YOUR GOAL:
Should the word "formula" occur in a line of the records, copy that line.

MATERIAL PROVIDED:
Os(0001) on YOF(0001) (rhombohedral oxyfluoride structure); ML-r2SCAN+rVV10 with HSE06 band edges; electron injection barrier: 3.43 eV
CdHgS2 [Pmc21], Cd and Hg on each other's sites, charge: 0; ML-r²SCAN; energy required to interchange two atoms on nearby lattice sites: -0.01 eV
CuYNaCl5 [C2/c, monoclinic]; ML-HSE; predicted band gap E_g: 3.97 eV
single-layer bismuth oxybromide on a Td-WTe2 electrode; ML-r2SCAN+rVV10; work of adhesion W_adh for rigid separation: 0.21 J m⁻²
YNi2Ge [P63/mmc, hexagonal]; ML-r²SCAN; elastic shear modulus: 55 GPa
Cu3HfTa2 [P4/mmm, tetragonal]; ML-r²SCAN; plasma frequency: 4.84 eV
Al4Bi2O9 [Pbam, orthorhombic], point defect Ge(Bi); ML-DD-RSH-CAM (remark: further charges may be stable); transition level ε(0/+) measured from the VBM: 2.27 eV
Zn2OSe [I-42d, tetragonal], (101) surface plane, from the bulk band edges; ML-r²SCAN; IP: 6.03 eV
{"formula": "Ca3YFeCo3Si8", "sg": "Pbcm", "case": "(101) surface", "xc": "an ML model of the study of adsorption in HSE06 (starting from r2SCAN's structures)", "adsorption energy of O by HSE06 [eV]": -1.6}
{"formula": "Ni2AgZn9 intermetallic", "sg": "P4/mmm, no. 123", "case": "(001) surface plane", "xc": "an ML model of the study of adsorption in HSE06+D4 (starting from r2SCAN's structures)", "adsorption energy of O by HSE06+D4 [eV]": 0.4}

EXERCISE SOLUTION:
{"formula": "Ca3YFeCo3Si8", "sg": "Pbcm", "case": "(101) surface", "xc": "an ML model of the study of adsorption in HSE06 (starting from r2SCAN's structures)", "adsorption energy of O by HSE06 [eV]": -1.6}
{"formula": "Ni2AgZn9 intermetallic", "sg": "P4/mmm, no. 123", "case": "(001) surface plane", "xc": "an ML model of the study of adsorption in HSE06+D4 (starting from r2SCAN's structures)", "adsorption energy of O by HSE06+D4 [eV]": 0.4}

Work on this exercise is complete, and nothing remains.